• **Directions**
Search the material for "energy" and show all lines that contain it.

• **Data provided**
Machine-learning estimates for possibly hypothetical materials (not first-principles results).

[ML-r2SCAN] CrAg3Se3N [P2_12_12_1, No. 19]: ⟨ħω_LO⟩ = 14.6 meV
[ML-r2SCAN+rVV10] RuPd2Te4 [P1, No. 1]: formation energy with SOC = -0.27 eV atom⁻¹
[ML-HSE06] Sr6SmSc(BO3)6 [C2/m]: optical index n = 1.73
[ML-r2SCAN+rVV10] C26F24Cl2N8MoO10Se2 [P-1]: magnetization = 0.022 T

Estimates, from a fitted model

Columns: ML-estimated modulus of compression [GPa]; ML-estimated shear modulus [gigapascals]; ML-estimated thermal conductivity [W/(m K)]; ML-estimated volume per atom [Å³/atom]; ML-estimated Debye temperature θ_D [kelvin]
GdFe₆As₆: 119, 72, 2.65, 14.98, 380
TbO₆: 26.0, 14.0, 1.72, 14.51, 250
Cu₄La₅S₁₀: 70, 35.8, 1.38, 21.2, 300
KYO₂: 85, 55, 6.6, 15.93, 460
BaSAs: 37.2, 21.4, 1.17, 29.0, 220
Cr₅Ga₂.₉Sn₀.₁: 133, 69, 4.53, 13.40, 440
LaMn₀.₉₃Ga₀.₀₇O₃: 133, 65, 5.4, 12.09, 430
Y₄Ge₃S₉: 58, 30.0, 1.48, 22.4, 310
Predictions of a model fitted to DFT for possibly hypothetical materials (not calculations):

[ML-r2SCAN, quasi-harmonic to first order] MgZnO2 [#166]: mean linear thermal expansion coefficient at 300 K from r2SCAN = 12.3 ppm/K
[ML-r2SCAN meta-GGA] MoTc4BeCe2 [#140], (112)-oriented surface: electron work function = 3.31 eV
[ML-r2SCAN meta-GGA] crystalline Ag3Re gate on HfO2 (remark: a learned potential made the glass; this method failed a lab check): EWF = 4.22 eV
[ML-HSE06 + spin-orbit coupling] In0.3125Al0.25Ga0.4375As0.25P0.75–AlPSb (Sb content 75%) heterointerface on InP(001) (remark: this method failed a lab check): CBO (second layer relative to the first layer) = 0.19 eV
[ML-r2SCAN with HSE06's shift] a-Si0.6Y0.34Ca0.06OxNy (N/(N+O) = 0.58) (remark: a learned potential made the glass; this method failed a lab check): estimated Tauc-plot optical bandgap = 4.28 eV
[ML-r2SCAN meta-GGA] BaNa2Ho2Ag4I14 [#147]: high-frequency dielectric constant ε∞ = 4.13
[ML-r2SCAN with HSE06's shift] amorphous Ni41Al38Y21 oxide (remark: a learned potential made the glass; this method failed a lab check): estimated Tauc-plot optical bandgap = 4.49 eV
[ML-r2SCAN meta-GGA] Al4Ge3 [#81], (100)-oriented surface: electron work function = 4.55 eV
## amorphous germanium-arsenic-selenium (34 at.% Ge, 19 at.% As and 47 at.% Se)
ML-hybrid DFT (HSE06) results
remark: a learned potential made the glass
predicted E_g excluding tail states: 1.87 eV

## BNi₄P₇(0001) (space group R3)
ML-DFT (r2SCAN) results
WF: 5.13 eV

## AgNbO₃–AgTa₀.₂₅Nb₀.₇₅O₃ heterointerface, pseudomorphic on SrTiO₃(001)
an ML model of a dielectric-dependent hybrid+SOC results
remark: this method failed a lab check
barrier height for holes going from AgNbO₃ to AgTa₀.₂₅Nb₀.₇₅O₃: 0.09 eV

## amorphous Y-Si-Ge-O (cation ratio Y:Si:Ge = 71:23:6)
ML-r²SCAN+rVV10 results
remark: a learned potential made the glass
Young's modulus (Y): 104 GPa

## ORu(110) (space group Pm3̄m)
ML-DFT (r2SCAN) results
surface energy per unit area: 1.48 J m-2

## RbBa2PaO5 (space group Immm), (121) surface, from the bulk band edges
ML-DFT (r2SCAN) results
ionization potential: 3.97 eV

## monolayer MoSi2N4 on IrO2(110)
ML-r²SCAN+rVV10 with HSE06 band edges results
remark: this method failed a lab check
electron Schottky barrier: 1.63 eV

## Bi₃Br₂LiO₄(001) (space group Amm2)
ML-DFT (PBEsol) results
surface energy per unit area: 0.24 J m-2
Predictions of a model fitted to DFT for possibly hypothetical materials (not calculations):

Calculations on a-Ge0.7Hf0.3O2 on a 4H-SiC substrate with ML-r2SCAN with hybrid band edges (remark: a learned potential made the glass; this method failed a lab check) yield an electron barrier of 0.35 eV.
With ML-r2SCAN with hybrid band edges, we obtain for a-Ta0.6Ge0.4O2.3 on an InP substrate (remark: a learned potential made the glass; this method failed a lab check) an electron barrier of 2.09 eV.
With ML-r2SCAN with hybrid band edges, we obtain for a-As0.9Y0.1O2.4 on a GaN substrate (remark: a learned potential made the glass; this method failed a lab check) an electron barrier of 1.43 eV.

• **Worked solution**
[ML-r2SCAN+rVV10] RuPd2Te4 [P1, No. 1]: formation energy with SOC = -0.27 eV atom⁻¹
surface energy per unit area: 1.48 J m-2
surface energy per unit area: 0.24 J m-2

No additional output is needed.